Return the following from the records below: each line, word for word, starting with the line that contains "hexagonal Y₃Mg₃IrCuGa [P6̄]" and going on through the line that contains "tetragonal VW₂Al [P4₂/mmc]", with nothing outside that range.

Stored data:

+-------+

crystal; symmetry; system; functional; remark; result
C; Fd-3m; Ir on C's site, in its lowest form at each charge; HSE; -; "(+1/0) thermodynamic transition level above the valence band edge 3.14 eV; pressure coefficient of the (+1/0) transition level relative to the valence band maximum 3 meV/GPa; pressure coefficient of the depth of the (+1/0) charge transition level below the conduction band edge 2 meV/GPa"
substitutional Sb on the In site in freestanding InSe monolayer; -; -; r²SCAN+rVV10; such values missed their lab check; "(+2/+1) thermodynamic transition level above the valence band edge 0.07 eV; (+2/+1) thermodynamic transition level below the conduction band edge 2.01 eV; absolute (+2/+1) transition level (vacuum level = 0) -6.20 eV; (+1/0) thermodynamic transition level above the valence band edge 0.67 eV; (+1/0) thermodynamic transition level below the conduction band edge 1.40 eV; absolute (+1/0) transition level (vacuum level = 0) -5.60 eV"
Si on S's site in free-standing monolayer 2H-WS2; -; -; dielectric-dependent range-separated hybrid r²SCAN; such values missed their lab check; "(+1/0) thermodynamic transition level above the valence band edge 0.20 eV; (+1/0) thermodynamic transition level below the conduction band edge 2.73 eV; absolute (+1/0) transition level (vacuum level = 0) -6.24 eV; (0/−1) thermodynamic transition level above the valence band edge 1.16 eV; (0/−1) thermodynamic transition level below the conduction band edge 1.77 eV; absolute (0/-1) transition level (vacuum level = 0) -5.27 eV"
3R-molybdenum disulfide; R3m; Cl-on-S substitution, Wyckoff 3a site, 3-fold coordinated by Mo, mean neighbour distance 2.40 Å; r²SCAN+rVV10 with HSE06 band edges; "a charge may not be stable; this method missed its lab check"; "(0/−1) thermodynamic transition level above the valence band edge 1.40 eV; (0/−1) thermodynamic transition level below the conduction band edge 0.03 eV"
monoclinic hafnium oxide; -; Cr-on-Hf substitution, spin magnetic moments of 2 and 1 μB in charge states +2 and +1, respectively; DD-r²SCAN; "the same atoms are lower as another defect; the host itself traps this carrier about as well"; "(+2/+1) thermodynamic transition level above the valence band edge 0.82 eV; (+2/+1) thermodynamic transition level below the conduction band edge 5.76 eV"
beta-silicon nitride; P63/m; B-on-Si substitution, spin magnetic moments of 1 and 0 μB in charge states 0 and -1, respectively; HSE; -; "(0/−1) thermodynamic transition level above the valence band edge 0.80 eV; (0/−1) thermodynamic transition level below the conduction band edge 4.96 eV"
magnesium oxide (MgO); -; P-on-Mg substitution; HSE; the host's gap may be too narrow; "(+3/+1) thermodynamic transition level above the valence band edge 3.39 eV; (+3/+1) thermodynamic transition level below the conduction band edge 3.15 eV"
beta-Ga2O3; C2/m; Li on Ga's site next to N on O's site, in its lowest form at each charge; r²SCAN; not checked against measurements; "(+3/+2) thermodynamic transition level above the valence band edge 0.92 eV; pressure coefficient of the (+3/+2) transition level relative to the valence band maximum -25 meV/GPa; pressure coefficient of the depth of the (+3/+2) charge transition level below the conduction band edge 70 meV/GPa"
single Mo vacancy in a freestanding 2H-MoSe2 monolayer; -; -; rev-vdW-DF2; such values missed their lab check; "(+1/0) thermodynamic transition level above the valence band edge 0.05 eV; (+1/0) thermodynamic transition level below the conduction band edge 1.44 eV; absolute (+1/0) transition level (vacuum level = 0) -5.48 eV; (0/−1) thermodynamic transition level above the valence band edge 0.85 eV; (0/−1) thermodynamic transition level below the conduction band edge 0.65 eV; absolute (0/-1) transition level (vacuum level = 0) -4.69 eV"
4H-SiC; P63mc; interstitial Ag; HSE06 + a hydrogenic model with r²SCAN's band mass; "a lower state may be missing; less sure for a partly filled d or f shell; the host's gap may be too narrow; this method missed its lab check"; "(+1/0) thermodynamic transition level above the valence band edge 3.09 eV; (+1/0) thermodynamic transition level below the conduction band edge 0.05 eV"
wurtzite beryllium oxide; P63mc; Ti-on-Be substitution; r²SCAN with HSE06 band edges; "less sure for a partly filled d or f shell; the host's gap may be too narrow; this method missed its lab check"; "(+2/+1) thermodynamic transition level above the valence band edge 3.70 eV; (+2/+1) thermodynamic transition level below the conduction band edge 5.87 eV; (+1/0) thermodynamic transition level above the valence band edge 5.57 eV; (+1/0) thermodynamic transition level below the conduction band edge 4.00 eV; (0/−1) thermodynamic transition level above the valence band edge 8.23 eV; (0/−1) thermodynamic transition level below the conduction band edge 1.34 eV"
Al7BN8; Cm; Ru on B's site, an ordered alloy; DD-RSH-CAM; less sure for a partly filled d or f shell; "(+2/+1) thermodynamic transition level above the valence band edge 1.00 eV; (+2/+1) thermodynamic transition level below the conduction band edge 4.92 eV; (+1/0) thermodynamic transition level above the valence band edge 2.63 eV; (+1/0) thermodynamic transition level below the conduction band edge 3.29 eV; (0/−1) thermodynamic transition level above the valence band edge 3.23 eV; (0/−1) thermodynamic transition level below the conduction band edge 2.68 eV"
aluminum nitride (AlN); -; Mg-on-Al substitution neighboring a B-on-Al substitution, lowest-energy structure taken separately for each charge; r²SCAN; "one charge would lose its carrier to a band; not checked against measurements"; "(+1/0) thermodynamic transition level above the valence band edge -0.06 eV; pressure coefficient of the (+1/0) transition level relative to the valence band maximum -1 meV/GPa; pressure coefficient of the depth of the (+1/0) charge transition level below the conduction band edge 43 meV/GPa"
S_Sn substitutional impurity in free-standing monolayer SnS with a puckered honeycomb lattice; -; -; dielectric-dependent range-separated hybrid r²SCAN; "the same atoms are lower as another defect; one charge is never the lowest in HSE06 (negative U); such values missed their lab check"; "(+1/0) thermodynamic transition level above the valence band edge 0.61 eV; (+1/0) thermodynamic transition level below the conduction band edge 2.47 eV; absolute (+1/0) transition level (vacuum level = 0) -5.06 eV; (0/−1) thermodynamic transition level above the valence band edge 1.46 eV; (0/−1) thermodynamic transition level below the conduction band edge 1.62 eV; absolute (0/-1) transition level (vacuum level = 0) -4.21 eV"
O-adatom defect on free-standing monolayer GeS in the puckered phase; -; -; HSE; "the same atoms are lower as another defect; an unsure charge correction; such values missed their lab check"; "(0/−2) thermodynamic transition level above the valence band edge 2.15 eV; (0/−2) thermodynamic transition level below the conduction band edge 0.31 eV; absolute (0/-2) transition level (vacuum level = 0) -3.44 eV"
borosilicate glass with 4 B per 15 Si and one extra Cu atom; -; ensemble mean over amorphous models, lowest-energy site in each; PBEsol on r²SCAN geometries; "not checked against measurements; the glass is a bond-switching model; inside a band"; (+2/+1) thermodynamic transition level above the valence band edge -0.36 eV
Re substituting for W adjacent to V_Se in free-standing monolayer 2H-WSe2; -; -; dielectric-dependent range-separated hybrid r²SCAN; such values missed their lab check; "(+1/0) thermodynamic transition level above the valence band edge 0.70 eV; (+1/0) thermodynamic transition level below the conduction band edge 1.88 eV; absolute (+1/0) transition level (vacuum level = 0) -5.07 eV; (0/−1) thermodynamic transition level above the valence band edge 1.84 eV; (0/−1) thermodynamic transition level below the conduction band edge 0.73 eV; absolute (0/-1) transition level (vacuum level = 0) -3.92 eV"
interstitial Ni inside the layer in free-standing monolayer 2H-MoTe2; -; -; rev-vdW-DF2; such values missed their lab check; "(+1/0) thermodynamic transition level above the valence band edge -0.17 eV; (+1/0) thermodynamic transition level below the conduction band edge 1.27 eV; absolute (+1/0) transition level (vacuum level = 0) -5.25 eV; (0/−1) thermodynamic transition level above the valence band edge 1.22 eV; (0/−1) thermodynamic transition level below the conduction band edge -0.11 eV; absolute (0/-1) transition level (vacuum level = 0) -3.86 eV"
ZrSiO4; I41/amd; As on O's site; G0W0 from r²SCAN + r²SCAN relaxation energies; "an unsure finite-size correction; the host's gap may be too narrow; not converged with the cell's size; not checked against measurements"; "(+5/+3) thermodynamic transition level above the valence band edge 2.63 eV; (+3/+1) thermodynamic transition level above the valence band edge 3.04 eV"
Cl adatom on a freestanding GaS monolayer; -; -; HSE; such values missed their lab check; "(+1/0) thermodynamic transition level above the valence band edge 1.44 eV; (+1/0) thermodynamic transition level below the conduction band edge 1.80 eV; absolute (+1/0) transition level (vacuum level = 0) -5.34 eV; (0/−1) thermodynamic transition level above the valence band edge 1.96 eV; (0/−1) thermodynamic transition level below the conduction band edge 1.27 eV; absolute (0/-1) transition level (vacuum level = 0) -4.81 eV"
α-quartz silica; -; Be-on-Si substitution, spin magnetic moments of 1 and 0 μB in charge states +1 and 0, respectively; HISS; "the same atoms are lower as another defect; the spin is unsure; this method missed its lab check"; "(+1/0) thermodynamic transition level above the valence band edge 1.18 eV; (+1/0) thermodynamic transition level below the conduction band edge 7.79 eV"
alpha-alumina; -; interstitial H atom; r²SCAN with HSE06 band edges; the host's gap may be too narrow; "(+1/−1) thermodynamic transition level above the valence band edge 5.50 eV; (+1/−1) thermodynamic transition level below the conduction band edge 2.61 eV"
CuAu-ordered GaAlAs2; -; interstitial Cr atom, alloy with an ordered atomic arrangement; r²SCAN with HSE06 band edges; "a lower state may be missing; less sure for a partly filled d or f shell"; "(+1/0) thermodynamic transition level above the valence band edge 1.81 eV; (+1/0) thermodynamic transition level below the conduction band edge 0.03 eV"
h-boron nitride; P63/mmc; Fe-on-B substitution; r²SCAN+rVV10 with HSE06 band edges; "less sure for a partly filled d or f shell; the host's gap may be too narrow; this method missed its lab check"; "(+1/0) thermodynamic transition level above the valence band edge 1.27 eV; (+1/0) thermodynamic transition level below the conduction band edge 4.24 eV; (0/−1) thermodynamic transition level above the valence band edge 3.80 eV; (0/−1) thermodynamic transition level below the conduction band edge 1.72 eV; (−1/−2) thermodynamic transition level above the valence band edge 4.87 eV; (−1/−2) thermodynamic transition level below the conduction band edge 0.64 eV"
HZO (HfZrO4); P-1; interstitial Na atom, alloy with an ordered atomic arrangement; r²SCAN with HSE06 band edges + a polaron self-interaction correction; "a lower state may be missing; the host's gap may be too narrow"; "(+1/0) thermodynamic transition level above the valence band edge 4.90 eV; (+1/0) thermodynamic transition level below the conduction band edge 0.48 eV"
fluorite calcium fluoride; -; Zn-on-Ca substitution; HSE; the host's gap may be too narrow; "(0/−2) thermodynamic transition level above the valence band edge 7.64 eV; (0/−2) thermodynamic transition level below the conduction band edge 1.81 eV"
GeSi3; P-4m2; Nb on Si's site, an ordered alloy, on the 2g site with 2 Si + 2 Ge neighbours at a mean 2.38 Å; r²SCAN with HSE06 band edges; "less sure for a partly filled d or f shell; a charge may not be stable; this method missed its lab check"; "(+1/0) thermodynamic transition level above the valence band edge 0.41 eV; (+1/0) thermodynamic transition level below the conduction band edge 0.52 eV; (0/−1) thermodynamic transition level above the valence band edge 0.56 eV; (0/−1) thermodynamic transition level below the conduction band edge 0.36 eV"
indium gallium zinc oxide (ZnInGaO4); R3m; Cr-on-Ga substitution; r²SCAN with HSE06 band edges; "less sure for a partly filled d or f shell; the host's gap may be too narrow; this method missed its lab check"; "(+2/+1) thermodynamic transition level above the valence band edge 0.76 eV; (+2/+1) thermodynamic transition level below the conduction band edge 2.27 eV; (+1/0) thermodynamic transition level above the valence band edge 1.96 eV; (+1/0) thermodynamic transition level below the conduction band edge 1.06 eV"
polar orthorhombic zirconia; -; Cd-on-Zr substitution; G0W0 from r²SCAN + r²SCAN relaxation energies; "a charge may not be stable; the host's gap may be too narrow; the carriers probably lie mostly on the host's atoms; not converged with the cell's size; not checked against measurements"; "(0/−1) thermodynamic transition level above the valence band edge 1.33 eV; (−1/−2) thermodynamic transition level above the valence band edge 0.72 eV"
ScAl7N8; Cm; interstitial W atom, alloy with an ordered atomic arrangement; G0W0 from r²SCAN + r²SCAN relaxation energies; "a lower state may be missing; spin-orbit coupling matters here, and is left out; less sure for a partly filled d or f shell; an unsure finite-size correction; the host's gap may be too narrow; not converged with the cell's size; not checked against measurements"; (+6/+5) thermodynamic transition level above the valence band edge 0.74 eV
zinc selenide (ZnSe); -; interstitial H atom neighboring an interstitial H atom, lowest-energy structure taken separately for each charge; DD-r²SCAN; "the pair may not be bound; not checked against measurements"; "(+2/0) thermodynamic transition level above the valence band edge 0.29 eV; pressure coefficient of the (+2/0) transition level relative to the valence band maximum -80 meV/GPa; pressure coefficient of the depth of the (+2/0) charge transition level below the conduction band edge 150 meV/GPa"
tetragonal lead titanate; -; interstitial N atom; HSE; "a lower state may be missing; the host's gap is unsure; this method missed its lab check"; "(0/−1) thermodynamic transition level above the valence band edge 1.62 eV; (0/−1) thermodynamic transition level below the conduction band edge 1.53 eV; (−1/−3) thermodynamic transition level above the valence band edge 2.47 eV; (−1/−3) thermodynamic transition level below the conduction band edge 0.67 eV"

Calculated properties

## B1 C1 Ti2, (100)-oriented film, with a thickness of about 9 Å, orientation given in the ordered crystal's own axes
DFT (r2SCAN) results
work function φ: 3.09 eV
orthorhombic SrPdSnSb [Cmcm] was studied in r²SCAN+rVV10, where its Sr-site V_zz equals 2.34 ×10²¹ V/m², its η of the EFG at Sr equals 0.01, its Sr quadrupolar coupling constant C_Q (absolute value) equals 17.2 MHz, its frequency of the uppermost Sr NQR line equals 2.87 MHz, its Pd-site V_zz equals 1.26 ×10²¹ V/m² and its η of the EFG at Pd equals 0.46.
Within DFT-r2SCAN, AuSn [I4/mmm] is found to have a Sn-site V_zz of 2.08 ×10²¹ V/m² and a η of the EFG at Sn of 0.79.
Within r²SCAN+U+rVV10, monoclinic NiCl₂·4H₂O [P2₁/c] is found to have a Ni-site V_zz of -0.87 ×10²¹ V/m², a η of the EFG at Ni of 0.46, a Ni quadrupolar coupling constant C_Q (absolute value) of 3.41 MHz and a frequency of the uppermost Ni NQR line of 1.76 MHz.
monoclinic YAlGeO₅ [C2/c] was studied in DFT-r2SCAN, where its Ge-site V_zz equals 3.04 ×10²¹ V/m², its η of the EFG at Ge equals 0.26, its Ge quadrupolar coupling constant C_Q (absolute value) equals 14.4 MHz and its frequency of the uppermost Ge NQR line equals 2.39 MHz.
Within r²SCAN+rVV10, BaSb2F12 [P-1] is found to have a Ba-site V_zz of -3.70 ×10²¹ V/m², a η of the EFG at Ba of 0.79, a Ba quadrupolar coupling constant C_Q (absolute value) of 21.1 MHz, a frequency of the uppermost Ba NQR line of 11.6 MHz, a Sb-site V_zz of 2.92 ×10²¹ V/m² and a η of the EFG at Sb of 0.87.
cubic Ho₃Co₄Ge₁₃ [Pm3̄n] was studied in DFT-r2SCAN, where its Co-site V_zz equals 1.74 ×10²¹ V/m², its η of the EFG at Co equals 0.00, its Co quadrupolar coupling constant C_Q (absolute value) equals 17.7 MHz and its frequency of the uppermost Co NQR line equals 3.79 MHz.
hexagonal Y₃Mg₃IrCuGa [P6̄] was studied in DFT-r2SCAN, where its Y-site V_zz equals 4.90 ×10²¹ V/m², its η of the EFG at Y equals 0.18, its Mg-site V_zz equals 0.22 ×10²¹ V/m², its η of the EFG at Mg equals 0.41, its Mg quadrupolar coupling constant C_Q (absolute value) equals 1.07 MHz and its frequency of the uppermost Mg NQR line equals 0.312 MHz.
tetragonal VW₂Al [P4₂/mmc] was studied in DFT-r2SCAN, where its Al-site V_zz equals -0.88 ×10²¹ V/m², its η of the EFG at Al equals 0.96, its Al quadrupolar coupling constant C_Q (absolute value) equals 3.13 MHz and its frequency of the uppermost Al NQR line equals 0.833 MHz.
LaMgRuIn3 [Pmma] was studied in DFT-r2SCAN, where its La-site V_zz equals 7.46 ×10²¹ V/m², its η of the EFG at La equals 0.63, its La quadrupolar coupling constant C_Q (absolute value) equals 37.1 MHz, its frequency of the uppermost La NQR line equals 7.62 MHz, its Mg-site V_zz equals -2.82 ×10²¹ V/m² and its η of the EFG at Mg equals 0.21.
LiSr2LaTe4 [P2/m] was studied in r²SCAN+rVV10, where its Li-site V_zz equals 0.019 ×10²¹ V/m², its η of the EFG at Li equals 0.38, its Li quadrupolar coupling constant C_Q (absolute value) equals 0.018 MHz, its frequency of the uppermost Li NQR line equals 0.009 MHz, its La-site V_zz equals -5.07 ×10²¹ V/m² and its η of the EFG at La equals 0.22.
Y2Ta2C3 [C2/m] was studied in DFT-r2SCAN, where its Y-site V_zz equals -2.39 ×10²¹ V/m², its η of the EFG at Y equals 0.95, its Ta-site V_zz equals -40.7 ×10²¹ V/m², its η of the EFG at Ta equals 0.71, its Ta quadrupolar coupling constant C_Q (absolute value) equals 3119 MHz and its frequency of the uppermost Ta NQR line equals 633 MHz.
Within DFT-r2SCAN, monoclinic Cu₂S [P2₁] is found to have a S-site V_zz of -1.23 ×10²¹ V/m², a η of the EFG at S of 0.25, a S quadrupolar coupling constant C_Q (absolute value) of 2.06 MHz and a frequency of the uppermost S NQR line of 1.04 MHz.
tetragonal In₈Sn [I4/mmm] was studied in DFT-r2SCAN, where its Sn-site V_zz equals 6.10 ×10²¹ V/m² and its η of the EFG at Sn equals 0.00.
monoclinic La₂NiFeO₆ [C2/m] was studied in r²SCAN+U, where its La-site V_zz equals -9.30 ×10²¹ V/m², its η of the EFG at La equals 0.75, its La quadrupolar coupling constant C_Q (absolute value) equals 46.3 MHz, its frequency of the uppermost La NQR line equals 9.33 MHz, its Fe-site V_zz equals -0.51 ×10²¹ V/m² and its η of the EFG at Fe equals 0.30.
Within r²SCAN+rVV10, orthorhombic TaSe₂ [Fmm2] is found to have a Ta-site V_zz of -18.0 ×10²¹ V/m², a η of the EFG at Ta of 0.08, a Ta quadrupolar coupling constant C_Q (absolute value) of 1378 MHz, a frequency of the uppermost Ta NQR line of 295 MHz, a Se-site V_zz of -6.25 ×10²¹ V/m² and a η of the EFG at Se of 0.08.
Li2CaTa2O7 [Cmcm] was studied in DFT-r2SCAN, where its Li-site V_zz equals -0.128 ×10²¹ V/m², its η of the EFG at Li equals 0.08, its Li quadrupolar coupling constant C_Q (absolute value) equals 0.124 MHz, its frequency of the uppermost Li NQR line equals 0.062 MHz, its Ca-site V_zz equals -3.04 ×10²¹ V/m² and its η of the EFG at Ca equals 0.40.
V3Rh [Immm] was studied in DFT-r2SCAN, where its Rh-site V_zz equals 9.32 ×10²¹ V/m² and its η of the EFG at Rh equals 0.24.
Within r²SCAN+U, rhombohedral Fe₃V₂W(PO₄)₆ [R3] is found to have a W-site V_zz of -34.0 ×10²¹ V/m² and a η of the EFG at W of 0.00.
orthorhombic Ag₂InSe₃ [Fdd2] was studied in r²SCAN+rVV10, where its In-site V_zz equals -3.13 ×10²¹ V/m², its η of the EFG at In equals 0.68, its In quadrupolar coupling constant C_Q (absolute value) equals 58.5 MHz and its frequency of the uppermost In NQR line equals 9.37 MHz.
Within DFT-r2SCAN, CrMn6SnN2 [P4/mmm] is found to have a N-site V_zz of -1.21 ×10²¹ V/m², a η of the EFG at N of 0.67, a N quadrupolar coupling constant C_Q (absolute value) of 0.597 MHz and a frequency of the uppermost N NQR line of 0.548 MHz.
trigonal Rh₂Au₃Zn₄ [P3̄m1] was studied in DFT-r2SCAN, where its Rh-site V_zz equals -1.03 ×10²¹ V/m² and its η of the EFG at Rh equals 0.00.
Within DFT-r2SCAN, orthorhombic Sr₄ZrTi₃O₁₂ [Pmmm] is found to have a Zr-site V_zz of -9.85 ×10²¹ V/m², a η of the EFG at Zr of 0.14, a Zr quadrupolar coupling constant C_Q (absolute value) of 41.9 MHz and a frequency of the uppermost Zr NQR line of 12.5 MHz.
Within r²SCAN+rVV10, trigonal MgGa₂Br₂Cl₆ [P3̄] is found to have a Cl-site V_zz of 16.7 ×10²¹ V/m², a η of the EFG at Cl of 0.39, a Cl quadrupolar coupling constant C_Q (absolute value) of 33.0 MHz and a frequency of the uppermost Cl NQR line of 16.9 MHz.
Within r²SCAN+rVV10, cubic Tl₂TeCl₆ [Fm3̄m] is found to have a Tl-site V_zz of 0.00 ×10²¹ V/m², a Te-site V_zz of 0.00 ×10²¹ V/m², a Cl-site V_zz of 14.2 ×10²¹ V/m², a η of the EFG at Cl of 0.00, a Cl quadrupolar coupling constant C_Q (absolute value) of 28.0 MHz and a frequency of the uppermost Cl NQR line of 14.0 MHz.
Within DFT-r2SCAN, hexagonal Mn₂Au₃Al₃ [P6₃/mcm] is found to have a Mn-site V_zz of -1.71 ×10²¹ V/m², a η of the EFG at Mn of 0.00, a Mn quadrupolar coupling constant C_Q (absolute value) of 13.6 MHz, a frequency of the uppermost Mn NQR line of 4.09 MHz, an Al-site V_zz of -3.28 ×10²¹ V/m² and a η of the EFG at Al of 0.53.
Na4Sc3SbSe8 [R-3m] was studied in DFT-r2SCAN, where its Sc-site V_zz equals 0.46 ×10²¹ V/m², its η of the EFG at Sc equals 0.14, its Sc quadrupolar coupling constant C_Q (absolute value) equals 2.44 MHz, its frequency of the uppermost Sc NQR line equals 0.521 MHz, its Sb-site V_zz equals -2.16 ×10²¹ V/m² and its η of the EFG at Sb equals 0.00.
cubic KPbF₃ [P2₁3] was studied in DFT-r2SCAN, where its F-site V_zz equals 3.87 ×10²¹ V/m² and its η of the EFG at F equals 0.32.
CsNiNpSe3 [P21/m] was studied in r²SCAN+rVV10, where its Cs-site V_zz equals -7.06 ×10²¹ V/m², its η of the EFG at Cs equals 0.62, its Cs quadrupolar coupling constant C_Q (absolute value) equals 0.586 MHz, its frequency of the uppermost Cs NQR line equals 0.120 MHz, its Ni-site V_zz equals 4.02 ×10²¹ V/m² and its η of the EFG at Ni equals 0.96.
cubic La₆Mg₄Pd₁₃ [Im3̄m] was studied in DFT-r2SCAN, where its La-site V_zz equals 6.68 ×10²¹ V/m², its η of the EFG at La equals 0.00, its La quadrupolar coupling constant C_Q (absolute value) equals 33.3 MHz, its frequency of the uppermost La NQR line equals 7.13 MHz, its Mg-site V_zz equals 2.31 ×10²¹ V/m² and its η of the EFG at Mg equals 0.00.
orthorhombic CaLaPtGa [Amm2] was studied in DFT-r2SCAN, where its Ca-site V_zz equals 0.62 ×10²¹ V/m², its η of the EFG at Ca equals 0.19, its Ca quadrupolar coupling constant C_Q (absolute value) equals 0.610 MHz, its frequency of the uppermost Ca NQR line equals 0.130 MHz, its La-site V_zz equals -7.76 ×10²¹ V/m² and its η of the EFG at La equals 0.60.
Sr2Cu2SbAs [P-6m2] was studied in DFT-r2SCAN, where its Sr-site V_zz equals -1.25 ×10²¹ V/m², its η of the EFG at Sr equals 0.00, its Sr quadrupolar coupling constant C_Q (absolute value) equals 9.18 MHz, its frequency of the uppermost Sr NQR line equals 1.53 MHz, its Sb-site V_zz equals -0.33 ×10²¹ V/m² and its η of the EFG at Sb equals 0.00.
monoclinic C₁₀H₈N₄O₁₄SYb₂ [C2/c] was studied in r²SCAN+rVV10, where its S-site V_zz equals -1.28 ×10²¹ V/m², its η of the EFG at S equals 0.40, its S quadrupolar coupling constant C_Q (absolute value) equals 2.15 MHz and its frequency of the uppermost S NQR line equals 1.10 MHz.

+-------+

Exercise solution —
hexagonal Y₃Mg₃IrCuGa [P6̄] was studied in DFT-r2SCAN, where its Y-site V_zz equals 4.90 ×10²¹ V/m², its η of the EFG at Y equals 0.18, its Mg-site V_zz equals 0.22 ×10²¹ V/m², its η of the EFG at Mg equals 0.41, its Mg quadrupolar coupling constant C_Q (absolute value) equals 1.07 MHz and its frequency of the uppermost Mg NQR line equals 0.312 MHz.
tetragonal VW₂Al [P4₂/mmc] was studied in DFT-r2SCAN, where its Al-site V_zz equals -0.88 ×10²¹ V/m², its η of the EFG at Al equals 0.96, its Al quadrupolar coupling constant C_Q (absolute value) equals 3.13 MHz and its frequency of the uppermost Al NQR line equals 0.833 MHz.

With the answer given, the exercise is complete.